INSTRUCTIONS FOR THE TASK: Report each line of the entries that includes "triclinic" by copying it.

Saved entries
*** Block opens ***

Formula	Symmetry	Case	Theory	Remark	Result
orthorhombic Na2O5Si2	No. 37	at 300 K	ML-r²SCAN	-	isotopically pure κ_ph 3.4 W/(m K)
non-crystalline Al0.47Y0.35Si0.18O1.59	-	-	ML-HSE	a learned potential made the glass	predicted band gap (tail states included) 5.43 eV
tetragonal silver aluminum sulfide (101) covered by MoSi2-type TaNi2 (112)	-	-	ML-r2SCAN+rVV10	this method failed a lab check	work of separation 2.43 J/m2
Sr2Li2Y3O9	P1	-	ML-r²SCAN	-	ΔE_f -2.92 eV/atom
cubic Ca3SnO (100) covered by trigonal tantalum hemicarbide (0001)	-	-	ML-r2SCAN+rVV10	this method failed a lab check	work of separation 1.88 J/m2
ScFe4Be8	P-3m1	-	ML-r²SCAN	-	ΔE_f -0.14 eV/atom
Ta2Se contact to ML molybdenum disulfide	-	-	ML-r2SCAN+rVV10 with HSE06 band edges	this method failed a lab check	electron injection barrier 0.15 eV
Mo5AlGe2	I4/mcm	-	ML-r²SCAN	-	bulk modulus B 225 GPa
amorphous Si47In35Al18 oxide	-	-	ML-r2SCAN+rVV10	a learned potential made the glass	formation energy -2.59 eV/atom
Al0.9375Ga0.0625As0.5625P0.4375/gallium arsenide interface, pseudomorphic on Ge(110)	-	-	ML-HSE06+SOC	this method failed a lab check	E_c(GaAs) - E_c(Al0.9375Ga0.0625As0.5625P0.4375) 0.01 eV
rhombohedral Po2ScTl	No. 166	-	ML-r2SCAN+rVV10	-	ΔE_f -0.80 eV/atom
Cs3TlSb2	C2/m	Sb on Tl's site	ML-r2SCAN+rVV10 with HSE06 band edges	further charges may be stable	(1+/0) donor level above the valence band 0.27 eV
triclinic La3O13PaTi3	No. 1	-	ML-r²SCAN	-	predicted VBM–CBM gap 3.08 eV
cubic AlAs4Ga3	No. 215	Ti dopant on an Al site (Ti_Al)	ML-HSE	further charges may be stable	(1+/0) donor level above the valence band 0.52 eV
amorphous Si70Ni23Zr7 oxynitride with 44% N	-	-	ML-r2SCAN+rVV10	a learned potential made the glass	elastic modulus 136 GPa
Nb2V6SiAs2O27	Cmc21	-	ML-r²SCAN	-	optical dielectric constant 4.42
monoclinic MoO6TlV	No. 9	-	ML-r²SCAN	-	electronic part of the relative permittivity at the r²SCAN level 5.13
triclinic MgMo4O14Sr	No. 2	(101) surface plane	ML-r²SCAN	-	ionisation energy 8.12 eV
tetragonal titanium hydride (101) covered by α-Al (100)	-	-	ML-r2SCAN+rVV10	this method failed a lab check	work of separation 1.90 J/m2
monoclinic MoO7TeZn2	No. 4	at 300 K	ML-r²SCAN	-	isotopically pure κ_ph 1.37 W/(m K)
NaBeInPO4F3	C2/m	(11-1) surface	ML-r²SCAN	-	ionisation energy 7.35 eV
non-crystalline C0.79B0.21 (2.254 g/cc)	-	-	ML-r2SCAN+rVV10	a learned potential made the glass	elastic modulus 278 GPa
non-crystalline boron hafnium oxynitride (B0.75Hf0.25O1.222N0.268)	-	-	ML-r2SCAN+rVV10	a learned potential made the glass	elastic modulus 76 GPa
2L-TiSiI	-	-	ML-r2SCAN+rVV10	this method failed a lab check	work of separation 0.325 J/m2
GeNb2O5Se	Cc	-	ML-r2SCANh	-	static k value 33.3
cubic N2NiZr	No. 227	-	ML-r²SCAN	-	modulus of rigidity 119 GPa
trigonal Bi4Co3Ge3InNb3	No. 156	(10-12) surface plane	ML-r²SCAN	-	work function 4.27 eV
cubic niobium-germanium (111) on a tetragonal AlGaAs2 (001) [zincblende (100)] substrate	-	-	ML-r2SCAN+rVV10 with HSE06 band edges	this method failed a lab check	electron injection barrier 0.96 eV
monoclinic CoSSn3SrTe4	No. 12	In dopant on a Sn site (In_Sn), in the growth that favours it most	ML-r2SCAN+rVV10 with HSE06 band edges	further charges may be stable	defect formation energy at mid-gap 0.38 eV
AlGaSb2	P-1	-	ML-QSGW	-	predicted VBM–CBM gap 1.30 eV
zinc (10-10) contact to ML antimony telluride	-	-	ML-r2SCAN+rVV10	-	W_ad (unrelaxed) 0.45 J/m2
Cu3Ca gate electrode on a-Al2O3	-	-	ML-r²SCAN	a learned potential made the glass	W_sep (unrelaxed) 2.02 J/m2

*** Block closes ***

WRITTEN SOLUTION:
triclinic La3O13PaTi3	No. 1	-	ML-r²SCAN	-	predicted VBM–CBM gap 3.08 eV
triclinic MgMo4O14Sr	No. 2	(101) surface plane	ML-r²SCAN	-	ionisation energy 8.12 eV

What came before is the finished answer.